Exercise aim: A line qualifies if it holds the string "constant". Copy every qualifying line from the records.

Start of Material for this exercise

Simulation summary

Compound & Space group & System & Functional & Remark & Result \\
\hline
(10-11) Nb$_2$V$_3$Mo$_2$ surface & R-3m & 7.5 Å thick & PBEsol & - & density of states within about 0.2 eV of the Fermi energy 1.096 states/eV per atom \\
CaAuGa & - & (100) surface slab, thickness: approx. 8 Å, indexing: ordered cell, substitution: Sr for outermost Ca & PBEsol & - & density of states within about 0.2 eV of the Fermi energy 0.626 states/eV per atom \\
NbFe2In & Fm-3m & (110) surface, 8.6 Å film & LDA & - & density of states within about 0.2 eV of the Fermi energy 1.027 states/eV per atom; near-E$_F$ spin polarization -40.36 %; largest local magnetic moment (spin contribution) 1.859 μ_B \\
FrAgF5 & C2/m & (100) surface, 4.4 Å film & HISS & - & density of states within about 0.2 eV of the Fermi energy 0.059 states/eV per atom \\
Fe2ErSi2 & I4/mmm & - & HSE06 & - & density of states within about 0.2 eV of the Fermi energy 0.216 states/eV per atom; near-E$_F$ spin polarization -0.24 %; largest local magnetic moment (spin contribution) 2.986 μ_B \\
(110) RuFeIr$_4$ surface & Pmmm & 4.4 Å thick & PBEsol & - & density of states within about 0.2 eV of the Fermi energy 1.399 states/eV per atom; near-E$_F$ spin polarization -0.22 %; largest local magnetic moment (spin contribution) 2.719 μ_B \\
NbIr$_3$ & P6$_3$/mmc & - & r²SCAN & - & density of states within about 0.2 eV of the Fermi energy 0.355 states/eV per atom \\
(010) BaMg$_5$Pt$_2$ surface & Immm & 8.2 Å thick & PBEsol & doubtful & density of states within about 0.2 eV of the Fermi energy 0.487 states/eV per atom \\
(0001) Hf$_6$In$_2$N surface & P-3m1 & 15.3 Å thick & vdW-DF3-opt2 & - & density of states within about 0.2 eV of the Fermi energy 1.190 states/eV per atom \\
(110) ScNbRuRh surface & F-43m & 11.2 Å thick & r²SCAN & - & density of states within about 0.2 eV of the Fermi energy 0.638 states/eV per atom \\
(10-10) YPtSn surface & P-62m & 6.4 Å thick & LDA & doubtful & density of states within about 0.2 eV of the Fermi energy 0.719 states/eV per atom \\
(101) CaLaCo$_4$Ge$_4$ surface & P4/mmm & 3.7 Å thick & r²SCAN+rVV10 & doubtful & density of states within about 0.2 eV of the Fermi energy 0.499 states/eV per atom \\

First-principles data

Formula	Space group	System	Method	Remark	Result
TaRh2	No. 62	(001) surface plane, film thickness 4.1 Å	r²SCAN	-	mean distance to the nearest neighbour 2.425 Å; distance between the film's outermost nuclei 2.697 Å; shortest distance between two atoms 2.304 Å
Cd4Hg2Se5Te	No. 156	neutral H in an interstitial position, 48-atom cell, chemical potentials of the pure elements	r²SCAN	-	formation energy 1.4 eV
Sc4CdZnO8	No. 216	neutral Zn-on-Sc antisite, 28-atom cell, chemical potentials of the pure elements	r²SCAN	-	formation energy 7.6 eV
RbScGeCl6	No. 149	neutral missing Cl atom, 27-atom cell, chemical potentials of the pure elements	WC	doubtful: it includes the strain energy of another functional's geometry	formation energy 3.5 eV
Cr3Ru	P4/mmm	-	PBEsol	-	density of states within about 0.2 eV of the Fermi level 1.015 states/eV per atom; mean Fermi velocity 3.161 10⁵ m/s; spin polarisation near the Fermi level 12.65 %; shear modulus (Hill average) 128.8 GPa; Young's modulus (Hill average) 334.6 GPa; elastic constant C11 484.8 GPa
Mg2Zn4S5Te	P3	neutral Zn-on-Mg antisite (4-fold site), 36-atom cell, from the pure elements	r²SCAN+D3(BJ)-ATM	doubtful: it includes the strain energy of another functional's geometry	formation energy 1.5 eV
Li2PbGeSe4	I-42m	neutral Ge-on-Li antisite, 32-atom cell, from the pure elements	HSE06	doubtful: it includes the strain energy of another functional's geometry	formation energy 3.8 eV
rock-salt PbSe	-	Mo-for-Pb substitution, 1-in-16 replacement	PET-OMat-S (machine-learned potential)	-	substitution energy 2.4 eV
YNi2Cu4	-	slab cut parallel to the (101) plane, about 8 Å thick, orientation given in the ordered crystal's axes, with palladium in place of the outermost copper	HSE06	doubtful	density of states within about 0.2 eV of the Fermi level 0.412 states/eV per atom
Pt3Sn	No. 194	(0001) surface plane, film thickness 9.2 Å	PBEsol	-	density of states within about 0.2 eV of the Fermi level 0.730 states/eV per atom
antiperovskite Sr3SnO	Pm-3m	Ca substituting for Sr, 1 in 24	HSE06	-	computed gap between filled and empty levels 0.163 eV
Hf3S4Te2	No. 164	-	r²SCAN+D3(BJ)	-	lattice constant a 3.728 Å; lattice constant c 18.69 Å
Mg2ScZn	No. 139	(100) surface plane, film thickness 11.3 Å	PBEsol	-	surface energy 1.2 J/m2
Sc2Mn2SiGe	Pmn21	-	HISS	not the ground state	computed band gap 0.0 eV
CdInAsS	No. 160	(11-20) surface plane, film thickness 10.6 Å	LDA	-	ionization potential 5.5 eV
Mo5S7SeTe2	No. 8	-	rVV10	-	electron effective mass 0.72 m_e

End of Material for this exercise

Solved problem:
Cr3Ru	P4/mmm	-	PBEsol	-	density of states within about 0.2 eV of the Fermi level 1.015 states/eV per atom; mean Fermi velocity 3.161 10⁵ m/s; spin polarisation near the Fermi level 12.65 %; shear modulus (Hill average) 128.8 GPa; Young's modulus (Hill average) 334.6 GPa; elastic constant C11 484.8 GPa
Hf3S4Te2	No. 164	-	r²SCAN+D3(BJ)	-	lattice constant a 3.728 Å; lattice constant c 18.69 Å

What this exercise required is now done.